• [Assignment]: Look for the string "MACE" in the listing below, then copy every line that has it.

• [Data shown]:
▬▬▬
Computed values

Calculations on SrYAl4 (space group F-43m, cubic) ((110) plane strained biaxially by +1%, remaining dimensions unchanged) with PET-OMAD-S (machine-learned potential) yield an energy relative to the unstrained cell of 1.895 meV/atom and a mean in-plane stress, positive in tension of 1.433 GPa.

Calculations on Ag2HgSnS4 (space group I-42m, tetragonal) (ε_[001] = -1%, uniaxial) with r2SCAN+SOC yield an energy relative to the unstrained cell of 0.205 meV/atom and a uniaxial stress, positive in tension of -0.264 GPa.

Calculations on Ga2Sb (space group P6_3/mmc, hexagonal) (ε_[0001] = +1.2%, uniaxial) with DFT-r2SCAN (remark: doubtful) yield an energy relative to the unstrained cell of 0.591 meV/atom.

Calculations on chalcopyrite CuBSe2 (space group I-42d) (-4.5% uniaxial strain along [001]) with DFT-PBEsol yield an energy relative to the unstrained cell of 8.680 meV/atom and a uniaxial stress, positive in tension of -3.468 GPa.

Calculations on LaYO4 (space group P1) (+4.5% biaxial strain in the (010) plane) with DFT-PBEsol yield an energy relative to the unstrained cell of 28.89 meV/atom and a mean in-plane stress, positive in tension of 6.556 GPa.

With MACE-MPA-0+D3(BJ) (machine-learned potential), we obtain for ScHfTaO6 (space group P4_2nm, tetragonal) (ε_[100] = +3%, uniaxial) an energy relative to the unstrained cell of 4.379 meV/atom and a uniaxial stress, positive in tension of 4.005 GPa.

Calculations on Cs2ZnF5 (space group P4/mmm) (+2% biaxial strain in the (001) plane) with DFT-HSE06 yield an energy relative to the unstrained cell of 1.873 meV/atom and a mean in-plane stress, positive in tension of 0.608 GPa.

With MACE-MPA-0 (machine-learned potential), we obtain for CdHgSeTe (space group Pm, monoclinic) (ε_[001] = +0.8%, uniaxial) an energy relative to the unstrained cell of 0.247 meV/atom and a uniaxial stress, positive in tension of 0.293 GPa.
▬▬▬
• [Task solution]:
With MACE-MPA-0+D3(BJ) (machine-learned potential), we obtain for ScHfTaO6 (space group P4_2nm, tetragonal) (ε_[100] = +3%, uniaxial) an energy relative to the unstrained cell of 4.379 meV/atom and a uniaxial stress, positive in tension of 4.005 GPa.
With MACE-MPA-0 (machine-learned potential), we obtain for CdHgSeTe (space group Pm, monoclinic) (ε_[001] = +0.8%, uniaxial) an energy relative to the unstrained cell of 0.247 meV/atom and a uniaxial stress, positive in tension of 0.293 GPa.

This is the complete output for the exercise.